**TO DO:** Keep only the lines from the start of the data through the line containing "Q: What does ML-r²SCAN+rVV10 give for bilayer", and output them exactly.

**DATA FOR THIS TASK:**
{"formula": "melt-quenched amorphous Ge₁₄.₂Ti₁₃.₅Te₃.₇Ga₂.₄O₆₆.₃", "xc": "ML-r2SCAN+rVV10", "remark": "a learned potential made the glass", "ρ [g cm⁻³]": 4.13}
{"formula": "Cd0.125Mg0.875Te/Zn0.5625Mg0.4375Te on CdSe(001)", "xc": "ML-HSE06 with spin–orbit coupling", "remark": "this method failed a lab check", "electron barrier from Cd₀.₁₂₅Mg₀.₈₇₅Te into Zn₀.₅₆₂₅Mg₀.₄₃₇₅Te [eV]": -0.02}
{"formula": "LaZn on InP(001)", "xc": "ML-DFT-r2SCAN", "interfacial energy [J m-2]": -1.93}
{"formula": "orthorhombic Cr1 O4 Pb1", "sg": "Cmmm", "case": "(100) facet", "xc": "ML-DFT-r2SCAN", "E_vac − E_VBM [eV]": 6.68}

Q: What does ML-r²SCAN with HSE06 band edges give for a film of RhTe on ZnO(000-1) (remark: this method failed a lab check)?
A: The n-SBH is 1.40 eV.

Task: estimate the ML-r²SCAN result for Fe8Ir3RhC4 in I-43m.
Answer: bare plasma frequency ωpl 2.18 eV

Task: estimate the ML-HSE result for the (22-3) surface of CaZrGe2O7 in C2 (from the bulk band edges).
Answer: E_vac − E_VBM 8.89 eV

Q: What does ML-r²SCAN with HSE06 band edges give for the point defect V_O in La2PtO5 in P-1, no. 2 (remark: further charges may be stable)?
A: The (+1/0) level relative to the valence band maximum is 1.04 eV.

Q: What does ML-r²SCAN give for Ti2NiAg in P4/nmm?
A: The incompressibility is 135 GPa.

Q: What does ML-r²SCAN+rVV10 give for bilayer Nb2PdTe6 (remark: this method failed a lab check)?
A: The separation work is 0.360 J/m^2.

Q: What does ML-r²SCAN give for amorphous SiO2/HfO2 with an oxide layer of 75% Lu and 25% Ag (remark: a learned potential made the glass; this method failed a lab check; the HfO2 is largely crystalline)?
A: The threshold voltage shift is -0.592 V.

Q: What does ML-r²SCAN+rVV10 give for Hg2Be2AuAlTe6 in C2?
A: The formation energy is -0.29 eV/atom.

Q: What does ML-r²SCAN give for La2Ce2Lu2AsPN10 in P21/c?
A: The rigidity modulus is 86 GPa.

Q: What does ML-r²SCAN give for TbMo2SbO9 in C2/c, no. 15?
A: The effective hole mass is 12.7 m0.

Task: estimate the ML-r²SCAN result for a (010) slab of Y2Pt2Bi in Pmmm, no. 47.
Answer: E_vac − EF 4.29 eV

Q: What does ML-r²SCAN give for a (112) slab of CsBa3B4HN20 in Pnma, no. 62?
A: The surface energy per unit area is 0.37 J/m^2.

Task: estimate the ML-r²SCAN+rVV10 result for the VS2Br2 homobilayer (remark: this method failed a lab check).
Answer: separation work 0.220 J/m^2

Q: What does ML-PBEsol with spin–orbit coupling give for TiOs in Pm-3m, no. 221?
A: The room-temperature resistivity is 5.0 micro-ohm cm.

Q: What does ML-r²SCAN+rVV10 give for fcc Cu(111)/rock-salt HgPo(100) (remark: this method failed a lab check)?
A: The interface separation energy is 1.75 J/m^2.

Task: estimate the ML-r²SCAN+rVV10 result for amorphous zirconium niobium oxide (Zr0.7Nb0.3O2.15) (remark: a learned potential made the glass).
Answer: Young modulus 121 GPa

Task: estimate the ML-r²SCAN with HSE06 band edges result for a film of ZrRu on AlGaN2(10-10) (remark: this method failed a lab check).
Answer: n-SBH 1.44 eV

Q: What does an ML model of a dielectric-dependent hybrid with spin–orbit coupling give for the junction between LaScO3 and PbHf0.5Ti0.5O3, (001) orientation, at the in-plane lattice constant of KTaO3 (remark: this method failed a lab check)?
A: The conduction band lineup (PbHf0.5Ti0.5O3 measured from LaScO3) is -2.12 eV.

Task: estimate the ML-r²SCAN result for the a-Al2O3/largely disordered Zr3Os interface (remark: a learned potential made the glass; this method failed a lab check).
Answer: gate electrode EWF 3.62 eV

Task: estimate the ML-r²SCAN+rVV10 with HSE06 band edges result for tetragonal AlInP2(100) [zincblende (110)] covered by monoclinic TaSb2(20-1) (remark: this method failed a lab check).
Answer: n-SBH 0.98 eV

Task: estimate the ML-r²SCAN+rVV10 result for amorphous zinc gallium tungsten zirconium oxide (Zn0.41Ga0.23W0.22Zr0.14O1.695) (remark: a learned potential made the glass).
Answer: ρ 5.77 g/cc

Task: estimate the ML-r²SCAN result for TiAl2 on GaN(10-10).
Answer: interfacial energy 0.61 J/m^2

Task: estimate the ML-r²SCAN+rVV10 result for NpRhSe2 in Pmm2, no. 25.
Answer: incompressibility 85 GPa

Q: What does ML-r²SCAN+rVV10 give for amorphous AlSrSiON (30.1 at.% Al, 7.1 at.% Sr, 4.6 at.% Si, 51.8 at.% O and 6.4 at.% N) (remark: a learned potential made the glass)?
A: The ρ is 3.28 g/cc.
A fitted model's guesses for possibly hypothetical materials (not calculations).

| Compound | Space group | Functional | Result |
|---|---|---|---|
| Ni4ZrSc2Si4 | Immm, #71 | ML-DFT (r2SCAN) | plasma frequency 2.75 eV |
| bismuth monoselenide | Fm-3m, #225 | ML-r2SCAN+rVV10 | plasma frequency 8.65 eV |
| Pd6FeTa | P4/mmm, #123 | ML-DFT (r2SCAN) | plasma frequency 2.42 eV |
| UPt2Si2 | C2/m | ML-r2SCAN, from the Fermi surface | mean plasma frequency 2.29 eV |
| La2OsSi6 | Pbam | ML-DFT (r2SCAN) | plasma frequency 2.09 eV |
| In2CaGe2 | P-3m1, #164 | ML-r2SCAN, from the Fermi surface | mean plasma frequency 1.60 eV |
| GaCa2Si | Amm2, #38 | ML-DFT (r2SCAN) | plasma frequency 2.63 eV |
| CaGe6Ir2 | C2/m, #12 | ML-DFT (r2SCAN) | plasma frequency 3.03 eV |
| Ni6LiSi6 | R-3m, #166 | ML-DFT (r2SCAN) | plasma frequency 4.11 eV |
| Pt2Tl3Nb2Y5Gd12 | Pmm2, #25 | ML-DFT (r2SCAN) | plasma frequency 1.75 eV |
| Co12Ga2Al9Sc24La6 | Pm, #6 | ML-DFT (r2SCAN) | plasma frequency 1.31 eV |
| Al5Ir3Lu2 | Ibam, #72 | ML-DFT (r2SCAN) | plasma energy in r2SCAN 2.43 eV |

## a-(Al2O3)0.313(SnO2)0.639(Ga2O3)0.048
ML-r2SCAN+rVV10 results
remark: a learned potential made the glass
formation energy E_f: -2.36 eV atom⁻¹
# Predictions of a model fitted to DFT for possibly hypothetical materials (not calculations)

Formula & Symmetry & Method & B0 [GPa] \\
\hline
Bi2SbAsO8 & Pnna, No. 52 & ML-DFT-r2SCAN & 132 \\
Ba2PdAl3 & P6/mmm, No. 191 & ML-DFT-r2SCAN & 43.5 \\
LaAl44Si15 & P4/m & ML-DFT-r2SCAN & 87 \\
Al38VN39 & Cm, No. 8 & ML-DFT-r2SCAN & 208 \\
SrZn15S16 & Pmn2_1, No. 31 & ML-DFT-r2SCAN & 73 \\
Ba3Zn5S8 & Cc, No. 9 & ML-r2SCAN+rVV10 & 53 \\
BeTaGaO5 & P4/nmm, No. 129 & ML-DFT-r2SCAN & 187 \\
YAl3Ga3Pb2 & P6_3mc, No. 186 & ML-DFT-r2SCAN & 58 \\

# Predictions of a model fitted to DFT for materials that may not exist (not first-principles results)

When monolayer SnSe on NiSi2(111) is calculated with ML-r²SCAN+rVV10, the ideal work of separation (unrelaxed) is 1.0 J/m^2.
When 1L molybdenum ditelluride contacted by Ti3C2Cl2 is calculated with ML-r²SCAN+rVV10, the ideal work of separation (unrelaxed) is 0.3 J/m^2.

Approximate values from a learned model (not simulated directly):

When Mo solute in Ti at 450 K is calculated with ML-r2SCAN meta-GGA, the free energy of solute segregation to grain boundaries is -0.40 eV.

{"compound": "oxygen in aluminum at 400 K", "method": "ML-DFT (r2SCAN)", "GB segregation free energy [eV]": -0.37}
Learned estimates of DFT results for real and hypothetical materials:

strontium hexafluorozirconate (space group Cmme), S_F by ML-r²SCAN with HSE06 band edges (remark: further charges may be stable) -> (0/−) thermodynamic transition level above the valence band edge 4.8 eV
Sc2InGa2N5 (space group P-1), Ni_In by ML-DD-RSH-CAM (remark: further charges may be stable) -> (0/−) thermodynamic transition level above the valence band edge 1.0 eV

**RESULT:**
{"formula": "melt-quenched amorphous Ge₁₄.₂Ti₁₃.₅Te₃.₇Ga₂.₄O₆₆.₃", "xc": "ML-r2SCAN+rVV10", "remark": "a learned potential made the glass", "ρ [g cm⁻³]": 4.13}
{"formula": "Cd0.125Mg0.875Te/Zn0.5625Mg0.4375Te on CdSe(001)", "xc": "ML-HSE06 with spin–orbit coupling", "remark": "this method failed a lab check", "electron barrier from Cd₀.₁₂₅Mg₀.₈₇₅Te into Zn₀.₅₆₂₅Mg₀.₄₃₇₅Te [eV]": -0.02}
{"formula": "LaZn on InP(001)", "xc": "ML-DFT-r2SCAN", "interfacial energy [J m-2]": -1.93}
{"formula": "orthorhombic Cr1 O4 Pb1", "sg": "Cmmm", "case": "(100) facet", "xc": "ML-DFT-r2SCAN", "E_vac − E_VBM [eV]": 6.68}

Q: What does ML-r²SCAN with HSE06 band edges give for a film of RhTe on ZnO(000-1) (remark: this method failed a lab check)?
A: The n-SBH is 1.40 eV.

Task: estimate the ML-r²SCAN result for Fe8Ir3RhC4 in I-43m.
Answer: bare plasma frequency ωpl 2.18 eV

Task: estimate the ML-HSE result for the (22-3) surface of CaZrGe2O7 in C2 (from the bulk band edges).
Answer: E_vac − E_VBM 8.89 eV

Q: What does ML-r²SCAN with HSE06 band edges give for the point defect V_O in La2PtO5 in P-1, no. 2 (remark: further charges may be stable)?
A: The (+1/0) level relative to the valence band maximum is 1.04 eV.

Q: What does ML-r²SCAN give for Ti2NiAg in P4/nmm?
A: The incompressibility is 135 GPa.

Q: What does ML-r²SCAN+rVV10 give for bilayer Nb2PdTe6 (remark: this method failed a lab check)?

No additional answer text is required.